▶ [Required work]:
Your answer must hold only the lines below from the line containing "SiH3Cl adsorbed on" through the line containing "gas-phase dissociation AlHMeCl⁻", each reproduced exactly.

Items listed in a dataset
####
crystal & system & method & remark & result \\
\hline
amorphous InGaZnO$_4$ with a low mass density of 5.53 g cm⁻³ & O atom (bonded to 1 In, 1 Ga and 1 Zn; 2.76 Å from the defect) at an O vacancy holding two H (charge 0; as two H on metals; the missing O was bonded to 1 Ga and 2 Zn; nearest metals Zn at 1.7 Å, Ga at 2.2 Å, Zn at 2.6 Å, Zn at 3.3 Å and Ga at 3.7 Å) & r²SCAN & not checked against measurements; a learned potential made the glass; includes a lasting rearrangement of the glass; with the core hole its sign may differ & O 1s BE shift (initial state only) vs. mean O BE of the defect-free film -0.10 eV; initial-state contribution to the O 1s binding energy shift, referenced to the same atom with no defect present 0.16 eV \\
non-crystalline In-Ga oxide of metal composition In:Ga = 3:1 & O atom (bonded to 3 In; 3.92 Å from the defect) at an O vacancy (charge +2; the missing O was bonded to 1 In and 2 Ga; nearest metals Ga at 2.1 Å, In at 2.3 Å, Ga at 2.8 Å, In at 3.4 Å and Ga at 3.4 Å) & r²SCAN & not checked against measurements; a learned potential made the glass; includes a lasting rearrangement of the glass; without the cell's charged background, about 0.2 eV higher per unit of positive charge; with the core hole its sign may differ & O 1s BE shift (initial state only) vs. mean O BE of the defect-free film -0.09 eV; initial-state contribution to the O 1s binding energy shift, referenced to the same atom with no defect present 0.12 eV \\
amorphous In-Ga-Zn oxide (In:Ga:Zn = 4:2:3) & O atom (bonded to 3 In and 1 Zn; 3.47 Å from the defect) at interstitial H (charge -1; as a hydroxyl; nearest metals In at 2.6 Å, In at 2.8 Å, Zn at 2.8 Å, In at 2.9 Å and Zn at 3.0 Å) & r²SCAN & not checked against measurements; a learned potential made the glass; it may ionize in a larger cell; metals trap two of the electrons, and in HSE06 such forms are almost never as stable as charge +1; without the cell's charged background, about 0.2 eV higher per unit of positive charge; with the core hole its sign may differ & O 1s BE shift (initial state only) vs. mean O BE of the defect-free film -0.51 eV; initial-state contribution to the O 1s binding energy shift, referenced to the same atom with no defect present -0.26 eV \\
amorphous In-Ga-Zn oxide (In:Ga:Zn = 2:1:1) & O atom (bonded to 2 In, 1 Ga and 1 Zn; 2.84 Å from the defect) at an O vacancy (charge 0; the missing O was bonded to 2 In, 1 Ga and 1 Zn; nearest metals Ga at 1.7 Å, In at 2.0 Å, In at 2.2 Å, Zn at 2.2 Å and Zn at 3.1 Å) & r²SCAN & not checked against measurements; a learned potential made the glass; it may ionize in a larger cell; with the core hole its sign may differ & O 1s BE shift (initial state only) vs. mean O BE of the defect-free film -0.05 eV; initial-state contribution to the O 1s binding energy shift, referenced to the same atom with no defect present 0.13 eV \\
amorphous phase of In-Ga-Zn-O with 1:1:4 cation stoichiometry & O atom (bonded to 1 In, 1 Ga and 1 Zn; 3.02 Å from the defect) at interstitial H (charge -1; as H on metal; nearest metals Zn at 1.6 Å, Zn at 2.0 Å, Zn at 2.5 Å, Zn at 2.7 Å and Zn at 3.1 Å) & r²SCAN & not checked against measurements; a learned potential made the glass; usually not the lowest form at this charge; without the cell's charged background, about 0.2 eV higher per unit of positive charge; with the core hole its sign may differ & O 1s BE shift (initial state only) vs. mean O BE of the defect-free film -0.28 eV; initial-state contribution to the O 1s binding energy shift, referenced to the same atom with no defect present 0.07 eV \\
non-crystalline In-Zn oxide of metal composition In:Zn = 5:1 & O atom (neighbours In at 2.14 Å (which has 6 O), In at 2.21 Å (5 O), In at 2.27 Å (5 O), In at 2.36 Å (5 O); 1.92 Å from the defect) at an O vacancy (charge +2; the missing O was bonded to 2 In and 1 Zn; nearest metals In at 1.9 Å, Zn at 2.0 Å, In at 2.2 Å, In at 3.0 Å and In at 3.2 Å) & r²SCAN & not checked against measurements; a learned potential made the glass; the structure isn't a minimum in HSE06; without the cell's charged background, about 0.2 eV higher per unit of positive charge; with the core hole its sign may differ & O 1s BE shift (initial state only) vs. mean O BE of the defect-free film 0.57 eV; initial-state contribution to the O 1s binding energy shift, referenced to the same atom with no defect present 0.52 eV \\
amorphous phase of In-Ga-Zn-O with 2:3:1 cation stoichiometry & O atom (bonded to 1 In, 1 Ga and 1 Zn; 3.70 Å from the defect) at interstitial H (charge +1; as a hydroxyl; nearest metals Ga at 2.4 Å, Zn at 2.8 Å, In at 2.8 Å, In at 3.4 Å and In at 3.5 Å) & r²SCAN & not checked against measurements; a learned potential made the glass; without the cell's charged background, about 0.2 eV higher per unit of positive charge; with the core hole its sign may differ & O 1s BE shift (initial state only) vs. mean O BE of the defect-free film 0.38 eV; initial-state contribution to the O 1s binding energy shift, referenced to the same atom with no defect present 0.18 eV \\
non-crystalline In-Ga oxide of metal composition In:Ga = 1:1 & O atom (bonded to 2 In and 1 Ga; 2.46 Å from the defect) at an O vacancy holding one H (charge -1; as H on metal; the missing O was bonded to 1 In and 2 Ga; nearest metals In at 1.5 Å, Ga at 1.7 Å, Ga at 2.7 Å, Ga at 3.5 Å and In at 3.7 Å) & r²SCAN & not checked against measurements; a learned potential made the glass; metals trap two of the electrons, and in HSE06 such forms are almost never as stable as charge +1; without the cell's charged background, about 0.2 eV higher per unit of positive charge; with the core hole its sign may differ & O 1s BE shift (initial state only) vs. mean O BE of the defect-free film -0.54 eV; initial-state contribution to the O 1s binding energy shift, referenced to the same atom with no defect present -0.10 eV \\
non-crystalline In-Zn oxide of metal composition In:Zn = 1:3 & O atom (bonded to 2 In and 2 Zn; 3.01 Å from the defect) at an O vacancy (charge 0; the missing O was bonded to 2 In and 2 Zn; nearest metals In at 1.4 Å, Zn at 2.1 Å, In at 2.7 Å, Zn at 3.2 Å and Zn at 3.3 Å) & r²SCAN & not checked against measurements; a learned potential made the glass; includes a lasting rearrangement of the glass; with the core hole its sign may differ & O 1s BE shift (initial state only) vs. mean O BE of the defect-free film 0.29 eV; initial-state contribution to the O 1s binding energy shift, referenced to the same atom with no defect present 0.34 eV \\
amorphous-phase In$_2$O$_3$ & O atom (bonded to 4 In; 3.49 Å from the defect) (the higher in shift of 2 such) at interstitial H (charge +1; as a hydroxyl; nearest metals In at 2.4 Å, In at 2.4 Å, In at 2.8 Å, In at 2.9 Å and In at 3.3 Å) & r²SCAN & not checked against measurements; a learned potential made the glass; without the cell's charged background, about 0.2 eV higher per unit of positive charge; with the core hole its sign may differ & O 1s BE shift (initial state only) vs. mean O BE of the defect-free film -0.07 eV; initial-state contribution to the O 1s binding energy shift, referenced to the same atom with no defect present 0.00 eV \\
compound; system; functional; remark; change in conduction band offset at the top electrode relative to the stoichiometric interface [eV]
shorted FeCAP made of (111)-oriented Pca21 Hf₀.₅Zr₀.₅O₂ and Ru(0001) electrodes; 6 cation planes thick, ordered alloy, hcp Ru strained to fit the film, abrupt single-domain model, polarization counted from cubic fluorite, with 1/2 O removed and 1/2 F added for each outermost cation at its top interface, polarized toward the top interface; PBEsol on r2SCAN+rVV10 geometries; not checked against measurements; -0.13
a shorted capacitor of polar (Pca21) Hf0.5Zr0.5O2 (001) between Mo(110) electrodes; 8 cation planes thick, ordered alloy, bcc Mo strained to fit the film, abrupt single-domain model, polarization counted from cubic fluorite, with 1/2 H added for each outermost cation at its top interface, polarized toward the top interface; r2SCAN+rVV10; not checked against measurements; 0.41
shorted FeCAP made of (001)-oriented Pca21 Hf₀.₅Zr₀.₅O₂ and W(110) electrodes; ordered-alloy slab of 8 cation planes, bcc W strained to fit the slab, abrupt single-domain approximation, all terminating cations at the upper interface exchanged for Al with 1/2 O taken out there for each, upward polarization with respect to cubic fluorite; LDA on r2SCAN+rVV10 geometries; not checked against measurements; -0.38
tetragonal PbTiO₃(001) film (space group P4mm) between two short-circuited RuO₂-terminated SrRuO₃(001) electrodes; 17 cation planes thick, ending in PbO, cubic perovskite SrRuO3 strained to fit the film, abrupt single-domain model, with Sr in place of all the outermost cations at its top interface, polarized away from the top interface; r2SCAN+rVV10; "not checked against measurements; sensitive to spin; a band edge is near the Fermi level in r2SCAN+rVV10, so carriers may spill into the film; a band edge is near the Fermi level in r2SCAN+rVV10, so carriers may spill into the film in the reference capacitor"; 0.31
gaseous Hf(NEt2)3⁺, singlet, rearranged, cation of: tris(diethylamido)hafnium / ωB97X-D3(BJ) / shortest Hf–N interatomic distance 1.996 Å
the aqueous reaction NH3 + Al(OH)2(NHAl(OH)2(H2O))(H2O) → Al(OH)2(NH2)(H2O) + Al(OH)2(NH2)(H2O), undissociated molecules at 1 mol/L in pure water, no explicit solvent / LC-ωPBE-D3(BJ)/SMD//B3LYP-D4 (remark: checked against only a few measurements) / reaction Gibbs energy ΔrG at 25 °C -60.5 kJ/mol
Ni_Al at the Σ3 (112)[1-10] STGB in CsCl-type RuAl, substituting on the most open Al site, one solute atom per 0.87 nm² / DFT-r2SCAN (remark: not checked against measurements; the host has moments that may be an artifact; the solute has traded sites with a host atom; the solute relaxes over 1 Å off that site) / segregation energy relative to a substitutional site in bulk RuAl (negative = favorable segregation) -0.99 eV
Hf2CuSi4 in #63, r2SCAN structure, axes c < a < b / DFT-PBEsol / ballistic conductance per unit area across the (001) plane 0.362 ×10¹⁵ S/m² / ballistic conductance per unit area across the (100) plane 0.416 ×10¹⁵ S/m² / ballistic conductance per unit area across the (010) plane 0.177 ×10¹⁵ S/m² / ballistic conductance per unit area across the (110) plane 0.415 ×10¹⁵ S/m² / ballistic conductance per unit area across the (101) plane 0.350 ×10¹⁵ S/m² / ballistic conductance per unit area across the (011) plane 0.362 ×10¹⁵ S/m²
SiH3Cl adsorbed on Si-terminated NiSi2(111) precovered with 2.6 dmap per nm², 1.54 nm² cell, dmap: 1-dimethylamino-2-propoxide / RPBE//rev-vdW-DF2 (remark: the same calculation in rev-vdW-DF2 missed its lab check on clean surfaces; an adsorbed state may be short-lived; the clean surface's cell may differ in width) / change in adsorption energy relative to the clean surface (positive = weaker binding) 0.40 eV
gas-phase dissociation AlHMeCl⁻ → AlHCl⁻ + CH3 / ωB97M-V//ωB97X-D3(BJ) (remark: not checked against measurements) / dissociation energy D_0 2.29 eV
AlN in #186, silicon on the aluminum sublattice at a threading screw dislocation with b = [0001], Burgers vector [0001], line along [0001], lowest core structure found, one defect per 10.0 Å of line / DFT-r2SCAN (remark: this method missed its lab check in Si) / dislocation binding energy for a Fermi level 1.18 eV above the valence band maximum, positive if attractive 0.73 eV / dislocation binding energy for a Fermi level 3.33 eV above the valence band maximum, positive if attractive 1.94 eV
gaseous HfF(NH3), name: amminefluorohafnium / binary-encounter-Bethe (BEB) theory on Hartree-Fock orbitals with an ωB97M-V threshold (remark: not checked against measurements; its ionization threshold is unsure; Hartree-Fock's electronic state may differ from DFT's) / electron collisional ionisation rate coefficient in a Maxwellian plasma with kT_e = 2 eV 3.1e-15 m³/s / electron collisional ionisation rate coefficient in a Maxwellian plasma with kT_e = 3 eV 1.2e-14 m³/s / electron collisional ionisation rate coefficient in a Maxwellian plasma with kT_e = 5 eV 3.8e-14 m³/s / electron collisional ionisation rate coefficient in a Maxwellian plasma with kT_e = 10 eV 1.1e-13 m³/s
HCOOH adsorbed on bare α-Al2O3(0001), coverage 0.73 per nm², reacted: split into CHO2 (on Al) and H (on O), 1 O-H bond opened / rev-vdW-DF2//r2SCAN+rVV10 (remark: other products may be lower) / reactive adsorption energy relative to the gas-phase molecule (negative = exothermic) -2.20 eV
subsurface interstitial N under the Rh(111) surface, the most weakly bound atom of an adsorbed layer of 10.6 N atoms/nm² (6 per cell), with the others left on the surface, most stable site 2.15 to 4.3 Å deep / BEEF-vdW on rescaled rev-vdW-DF2 geometries (remark: the same calculation in rev-vdW-DF2 missed its lab check on pure metals; reference state: metastable, as a structure with two adatoms bonded lies lower) / relative energy vs. surface N 0.25 eV
a-MoO3 with 4.1 OH/nm² (Mo native oxide model), reaction O-H* + butanal → O-(butanal·H)*, 1.46 nm² cell, gas at 10 Pa / transition-state theory on ωB97M-V//r2SCAN+rVV10 (remark: r2SCAN+rVV10 missed its lab check on sticking probabilities; an upper limit; from a constrained structure, not a true saddle; one patch of a glass that a learned potential made; the product can fall back, so it assumes a further step that takes 1 s; with estimated vibrations) / lg(r_net / s⁻¹) per site, competing pathways excluded, T = 150 °C -3.5 / lg(r_net / s⁻¹) per site, competing pathways excluded, T = 250 °C -5.6 / lg(r_net / s⁻¹) per site, competing pathways excluded, T = 350 °C -7.1 / lg(r_net / s⁻¹) per site, competing pathways excluded, T = 450 °C -8.1
the reaction CH3CCHC(CH2)O* → CH3CCHCCH2* + O* on Ni/Si-terminated NiSi(111) / r2SCAN+rVV10//rev-vdW-DF2 (remark: not checked against measurements) / ΔE_rxn (species adsorbed separately) -1.45 eV
defect complex of an oxygen vacancy and an added hydrogen atom near the a-HfO2/a-InGaZn4O7 heterointerface, 5.4 Å into the amorphous HfO2 from interface 1 / DFT-HSE06 (remark: one site in one model; the passivant doesn't stay bonded at the defect; the defect moves or rebonds away from this site) / total spin moment in charge state +3 0.00 Bohr magnetons / shortest bond distance from the H atom, to a neighbouring O, charge state +3 0.969 Å / IAO charge on the hydrogen atom (q = +3) 0.40 e
polar Pca2₁ phase of ZrO2 with 6.25 cat.% Y and F on 3.12% of anion sites, stress-free, one quasi-random Zr30Y2O62F2 cell, uniform polarization reversal through the tetragonal structure / DFT-PBEsol (remark: not checked against measurements) / polarization reversal barrier 41.9 meV per formula unit / reaction energy of polarization switching, E_final − E_initial, without dopant rearrangement 9.8 meV per formula unit / half of the polarisation reversal 2P_s along the c-axis 50.4 μC/cm²
the reaction MoO2Cl* → MoOCl* + O* on Mo(110) precovered with 8.0 O per nm², 1.12 nm² cell / harmonic transition-state theory on rev-vdW-DF2 (remark: this method missed its lab check on clean surfaces' barriers; the layer rearranges into a higher form than its reference, and a lower one may exist; the barrier may be too high, as the path starts above the reactants' lowest state; the saddle has no imaginary mode on a rigid slab) / decadic logarithm of the forward rate coefficient in s⁻¹ at 200 °C 6.2 / decadic logarithm of the forward rate coefficient in s⁻¹ at 300 °C 7.3 / decadic logarithm of the forward rate coefficient in s⁻¹ at 400 °C 8.1
(111)-oriented SrTiO3/BaTiO3 perovskite superlattice, 1 and 3 cation planes in turn, stress-free, space group R3m, pseudocubic axes a ≤ b ≤ c / DFT-PBEsol (remark: not checked against measurements; omits the quantum motion that keeps real SrTiO3 non-polar) / average Ti polar off-centering along a 0.089 Å / b component of the average Ti polar displacement 0.089 Å / site-averaged Ti polar displacement δc 0.090 Å
monoclinic ZrO2, C dopant on an O site, charge +3, spin 1/2, on the O site with 3 Zr at a mean 2.09 Å, about C1 symmetry, nucleus: O with 4 Zr at 2.14 to 2.32 Å, 2.56 Å from the atom with the most spin / r2SCAN on HSE06 geometries (remark: in a test radical the isotropic part was over 25% off the all-electron value) / isotropic hyperfine interaction with the oxygen-17 nucleus -12.9 MHz / ¹⁷O anisotropic hfi parameter (A∥ − a)/2 -3.02 MHz
gaseous Hf(NEtMe)3⁻, anion of: tris(ethylmethylamido)hafnium / ωB97M-V//ωB97X-D3(BJ) (remark: more diffuse functions might bind the anion more) / spin multiplicity of the ground state 1
a-InGaZnO4 (cooling rate 270 K/ps), Zn atom (bonded to 3 O; 2.67 Å from the defect) at interstitial H (charge -1; as a hydroxyl; nearest metals Ga at 2.6 Å, Zn at 2.6 Å, Ga at 2.7 Å, Zn at 2.7 Å and In at 3.0 Å) / LAK on r2SCAN geometries (remark: such values missed their lab check; a learned potential made the glass; it may ionize in a larger cell; metals trap two of the electrons, and in HSE06 such forms are almost never as stable as charge +1; includes a lasting rearrangement of the glass) / ⁶⁷Zn C_Q 35.9 MHz
gas-phase dissociative electron attachment e⁻ + PhEt → CH2Ph⁻ + CH3, parent molecule: ethylbenzene / ωB97M-V//ωB97X-D3(BJ) (remark: not checked against measurements) / minimum energy thermochemically required for the reaction at 0 K 2.46 eV
gaseous SiCl3(NEt2), name: trichloro(diethylamino)silane / ωB97M-V//ωB97X-D3(BJ) / Cl(3p) character of the attached electron's orbital at the anion's equilibrium geometry 35 % / Si(3s) character of the attached electron's orbital at the anion's equilibrium geometry 27 % / Si(3p) character of the attached electron's orbital at the anion's equilibrium geometry 26 % / proportion of the additional electron's orbital in the relaxed negative ion not described by the free atoms' occupied shells 4 % / rms radius of the anion orbital holding the extra electron after geometry relaxation 2.1 Å
GaN (wurtzite), Er content 8.33% of cation sites, stress-free, one quasi-random Ga44Er4N48 cell, single domain / r2SCAN+rVV10 (remark: this method missed its lab check) / d33 piezoelectric coefficient 4.6 pm/V / d31 piezoelectric coefficient -2.2 pm/V / d15 piezoelectric coefficient -3.5 pm/V / d33,f (clamped film, along c) 3.21 pm/V
Cl-terminated Si(001)-(2×1), reaction SiH4(g) + Cl* → H* + SiH3Cl(g) (exchange with a surface group; the two bonds swap partners) at a surface Ge atom next to Si, 2.36 nm² cell / HSE06-D3(BJ)//r2SCAN+rVV10 (remark: not checked against measurements; includes a rearrangement after desorption; other bonds change too) / overall reaction barrier, maximum energy rise from any state to a subsequent state, including product desorption 1.34 eV
NiAl in #221, H atoms dispersed at random in the lattice interstices, 11.8 per 100 lattice sites, atoms at rest, averaged over directions / PBEsol + Kubo-Greenwood (remark: not checked against measurements) / residual resistivity ρ0 15.3 μΩ cm / residual resistivity per unit defect concentration 1.3 μΩ cm per % of sites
####
▶ [Response to this task]:
SiH3Cl adsorbed on Si-terminated NiSi2(111) precovered with 2.6 dmap per nm², 1.54 nm² cell, dmap: 1-dimethylamino-2-propoxide / RPBE//rev-vdW-DF2 (remark: the same calculation in rev-vdW-DF2 missed its lab check on clean surfaces; an adsorbed state may be short-lived; the clean surface's cell may differ in width) / change in adsorption energy relative to the clean surface (positive = weaker binding) 0.40 eV
gas-phase dissociation AlHMeCl⁻ → AlHCl⁻ + CH3 / ωB97M-V//ωB97X-D3(BJ) (remark: not checked against measurements) / dissociation energy D_0 2.29 eV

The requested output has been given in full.